* **Task requirements**
Only the lines below from the one containing "A: The electronic permittivity is 4.23." to the one containing "2. ML α-In2Se3" should be repeated, both included and unchanged.

Stored data entries
+ + + + +

CsRbSbF6 [P-1, triclinic] by ML-r²SCAN shifted to the HSE06 gap → refractive index in the long-wavelength limit 1.466
Gd12Ni6Te [Im-3] by ML-DFT (r2SCAN) → ε2^inter(2 eV) 16.6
ML-r²SCAN predicts that Sr$_2$ZnCoO$_2$Se$_2$ (P3m1) has a zero point energy of 38 meV/atom.
ML-r2SCAN+rVV10 shifted to the HSE06 gap predicts that Ca$_3$Mg$_9$Se$_2$S$_{10}$ (C2/m) has a birefringence at 589 nm of 0.005.
ML-r2SCAN shifted to the HSE06 gap predicts that MgAlGaO$_4$ (P4bm) has an efficiency of an ideal solar cell 0.5 μm thick by direct absorption of 0 %.
ML-r²SCAN predicts that Ba$_2$CuZnO$_2$Se$_2$ (Amm2) has a Poisson ratio of 0.30.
Properties predicted by machine learning (not calculations):

Ag40Ni15Ga (space group P1)
functional: ML-r²SCAN
mean atomic volume: 15.3 Å³/atom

Surrogate-model predictions for possibly hypothetical materials (not first-principles results).

According to ML-r2SCAN with hybrid band edges, the amorphous La0.6B0.4O1.5–ML MoS2 interface (remark: a learned potential made the glass; this method failed a lab check) has an electron injection barrier of 3.79 eV.
According to ML-r2SCAN with hybrid band edges, the amorphous CaSiO3–4H-SiC interface (remark: a learned potential made the glass; this method failed a lab check) has an electron injection barrier of 1.48 eV.
At the ML-r2SCAN with hybrid band edges level, amorphous Be2In2O5 on 4H-SiC (remark: a learned potential made the glass; this method failed a lab check) shows an electron injection barrier of -1.43 eV.
According to ML-r2SCAN with hybrid band edges, the amorphous Ho0.9Si0.1O1.55–Si3Ge interface (remark: a learned potential made the glass; this method failed a lab check; 4f levels left out) has an electron injection barrier of 2.02 eV.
Task: estimate the ML-hybrid DFT (HSE06) result for Au2HSbN4 [P3112, no. 151].
Answer: electronic permittivity 6.69

Q: What does ML-hybrid DFT (HSE06) give for AgIn2AsTe2 [I-4m2, no. 119]?
A: The electronic permittivity is 9.9.

Q: What does ML-DFT (r2SCAN) give for NiPt2F8 [C2/m, no. 12]?
A: The electronic permittivity is 4.10.

Task: estimate the ML-hybrid DFT (HSE06) result for Bi3FeO6 [Cmc21, no. 36].
Answer: electronic permittivity 5.69

Q: What does ML-DFT (r2SCAN) give for Y2ScZn6N7 [P21/m]?
A: The electronic permittivity by r2SCAN is 7.59.

Q: What does ML-hybrid DFT (HSE06) give for NaCrW2O8 [P2/c]?
A: The electronic permittivity is 4.23.

Q: What does ML-DFT (r2SCAN) give for CdB3O5(OH) [P-1, no. 2]?
A: The electronic permittivity is 2.85.

Task: estimate the ML-hybrid DFT (HSE06) result for LaBi12Sc11O36 [P1, no. 1].
Answer: electronic permittivity 4.95

Q: What does ML-DFT (r2SCAN) give for RbTlSiSe2S [C2/m]?
A: The electronic permittivity by r2SCAN is 4.89.

Task: estimate the ML-DFT (r2SCAN) result for ReI3 [Pmmn].
Answer: electronic permittivity by r2SCAN 7.11

Task: estimate the ML-hybrid DFT (HSE06) result for ZnIrF6 [R-3].
Answer: electronic permittivity 2.66

Task: estimate the ML-hybrid DFT (HSE06) result for Cu2ZrO4 [Imma, no. 74].
Answer: electronic permittivity 4.85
Output of a DFT surrogate (not calculations).

1. Be9Cd3Ge4Te18 (P4mm): ML-r2SCAN average LTC at 300 K excluding isotope scattering, from r2SCAN Boltzmann transport calculations 3.6 W m-1 K-1
2. ML α-In2Se3 (tetrahedral In down) supported on ZrSiS: ML-r²SCAN+rVV10 unrelaxed separation energy per unit area 0.29 J/m²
Estimates from a network trained on simulations for materials that may not exist

With ML-r2SCAN, we obtain for V3Sb2S6 (space group P63/mcm) an absorptive part of the interband relative permittivity at 1.5 eV of 14. With ML-r2SCAN, we obtain for NaAl3PH7 (space group Pm) (at 300 K) a cutoff frequency for 90% of the phonon heat transport of 196 cm-1.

Machine-learning estimates for known or invented materials

Ag2CdGeO4 (Cm) by ML-r2SCAN+rVV10 and r2SCAN -> maximum squared thickness-shear coupling factor 16.2 %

A fitted model's guesses for known or invented materials:

compound; symmetry; system; method; remark; result
orthorhombic Bi2CaFe2O8Sr; Fdd2; -; ML-r2SCAN+U; -; bulk modulus B0 93 GPa
monoclinic As7Cs8O24V; P2_1/c; -; ML-HSE06 hybrid DFT; -; estimated energy band gap 4.23 eV
triclinic Cd3P6Rb2Sn2Zn; P-1; temperature: 300; ML-r2SCAN+rVV10; -; r2SCAN-BTE orientationally averaged lattice thermal conductivity at 300 K in the isotopically pure limit 1.16 W/m·K
amorphous 87WO3·13GeO2; -; -; ML-r2SCAN+rVV10; a learned potential made the glass; ΔEf -2.16 eV/atom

{"compound": "amorphous nickel-boron-phosphorus (82 at.% Ni, 13 at.% B and 5 at.% P)", "method": "ML-DFT (r2SCAN)", "remark": "a learned potential made the glass; the modulus is about 15% above a fully relaxed glass's", "elastic modulus [GPa]": 125}
{"compound": "amorphous Hf93Ti7 oxynitride with 65% N", "method": "ML-r²SCAN+rVV10", "remark": "a learned potential made the glass", "elastic modulus [GPa]": 169}
{"compound": "melt-quenched amorphous La17Ti11.3Al9.4O62.3", "method": "ML-r²SCAN+rVV10", "remark": "a learned potential made the glass", "elastic modulus [GPa]": 96}
{"compound": "amorphous Si73Ba21Fe6 oxide", "method": "ML-r²SCAN+rVV10", "remark": "a learned potential made the glass", "elastic modulus [GPa]": 56}
{"compound": "melt-quenched amorphous Nb21.2Si8.6O70.2", "method": "ML-r²SCAN+rVV10", "remark": "a learned potential made the glass", "elastic modulus [GPa]": 60}
{"compound": "amorphous Zn68Hf32 oxide", "method": "ML-r²SCAN+rVV10", "remark": "a learned potential made the glass", "elastic modulus [GPa]": 106}
{"compound": "melt-quenched amorphous germanium-tellurium-selenium (51 at.% Ge, 34 at.% Te and 15 at.% Se)", "method": "ML-r²SCAN+rVV10", "remark": "a learned potential made the glass", "elastic modulus [GPa]": 30.7}
{"compound": "melt-quenched amorphous Zn42.7Sn2.9Al2.4O52", "method": "ML-r²SCAN+rVV10", "remark": "a learned potential made the glass", "elastic modulus [GPa]": 95}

Values estimated by a neural network (not simulated directly):

With ML-r2SCAN and r2SCAN+rVV10, we obtain for MgZnBr4 (I41cd) an optical permittivity ε$_{opt}$ of 3.00.

With ML-r2SCAN+U and HSE06, we obtain for Ba3CoP2O9 (P-3m1) an optical permittivity ε$_{opt}$ of 3.59.

Calculations on Hf$_{3}$GeO$_{8}$ (P2, No. 3) with ML-r²SCAN yield an optical permittivity ε$_{opt}$ of 4.44.

Calculations on Ta$_{8}$ScMgO$_{18}$ (Pbcn, No. 60) with ML-HSE06, on the structure from r2SCAN+U yield an optical permittivity ε$_{opt}$ of 6.26.

With ML-r²SCAN, we obtain for W$_{3}$SO$_{8}$ (Amm2, No. 38) an optical permittivity ε$_{opt}$ of 6.28.

With ML-r²SCAN, we obtain for FeBiO3 (P4/nmm) an ion-clamped dielectric constant (r²SCAN) of 6.83.

With ML-r²SCAN, we obtain for Ga$_{2}$InAlLiAs$_{3}$Se$_{2}$ (I$\bar{4}$m2, No. 119) an ion-clamped dielectric constant (r²SCAN) of 8.2.

Calculations on ThFe$_{2}$La$_{4}$Te$_{8}$ (R3m, No. 160) with ML-r²SCAN yield an ion-clamped dielectric constant (r²SCAN) of 12.7.

With ML-r2SCANh, we obtain for RuMn$_{2}$Ba$_{3}$O$_{9}$ (P6$_{3}$22, No. 182) an optical permittivity ε$_{opt}$ of 5.40.

Calculations on W$_{2}$Be$_{3}$Ca$_{3}$N$_{8}$ (P$\bar{3}$1m, No. 162) with ML-r²SCAN yield an optical permittivity ε$_{opt}$ of 5.52.

With ML-r2SCAN and r2SCAN+rVV10, we obtain for AuCrS4 (P2/m) an optical permittivity ε$_{opt}$ of 12.2.

Calculations on Mn$_{2}$Li$_{3}$F$_{7}$ (C2, No. 5) with ML-HSE yield an optical permittivity ε$_{opt}$ of 2.09.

Q: What does ML-r²SCAN+rVV10 give for Ti6N (space group P-31m)?
A: The heat of formation is -0.64 eV/atom.

Task: estimate the ML-r²SCAN result for orthorhombic Ca3MnGe3N7 (space group Cmcm, No. 63) (remark: without LO-TO splitting).
Answer: top zone-centre optical mode 864 cm^-1

Q: What does ML-r²SCANh give for Al6Zn15In4S30 (space group I4mm)?
A: The ε_s is 8.1.

Q: What does ML-r²SCAN with HSE06 band edges give for interstitial O in K2Sn2O3 (space group R32) (remark: further charges may be stable)?
A: The E(0/-) - E_VBM is 0.90 eV.

Q: What does ML-r²SCAN give for tetragonal BeGa2SiN4 (space group I-4, No. 82)?
A: The high-frequency dielectric constant is 4.86.

Task: estimate the ML-HSE result for the triclinic BeS2O6F2(01-1) surface (space group P1, No. 1) (from the bulk band edges).
Answer: ionization potential 10.40 eV

Task: estimate the ML-r²SCAN result for tetragonal LiCrSb4O8 (space group P-4b2, No. 117).
Answer: bulk modulus K 50.2 GPa

Task: estimate the ML-r²SCAN result for V_Si^× in olivine-type Ca2SiS4 (Si-rich).
Answer: E_form 5.48 eV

+ + + + +

* **Output of the exercise**
A: The electronic permittivity is 4.23.

Q: What does ML-DFT (r2SCAN) give for CdB3O5(OH) [P-1, no. 2]?
A: The electronic permittivity is 2.85.

Task: estimate the ML-hybrid DFT (HSE06) result for LaBi12Sc11O36 [P1, no. 1].
Answer: electronic permittivity 4.95

Q: What does ML-DFT (r2SCAN) give for RbTlSiSe2S [C2/m]?
A: The electronic permittivity by r2SCAN is 4.89.

Task: estimate the ML-DFT (r2SCAN) result for ReI3 [Pmmn].
Answer: electronic permittivity by r2SCAN 7.11

Task: estimate the ML-hybrid DFT (HSE06) result for ZnIrF6 [R-3].
Answer: electronic permittivity 2.66

Task: estimate the ML-hybrid DFT (HSE06) result for Cu2ZrO4 [Imma, no. 74].
Answer: electronic permittivity 4.85
Output of a DFT surrogate (not calculations).

1. Be9Cd3Ge4Te18 (P4mm): ML-r2SCAN average LTC at 300 K excluding isotope scattering, from r2SCAN Boltzmann transport calculations 3.6 W m-1 K-1
2. ML α-In2Se3 (tetrahedral In down) supported on ZrSiS: ML-r²SCAN+rVV10 unrelaxed separation energy per unit area 0.29 J/m²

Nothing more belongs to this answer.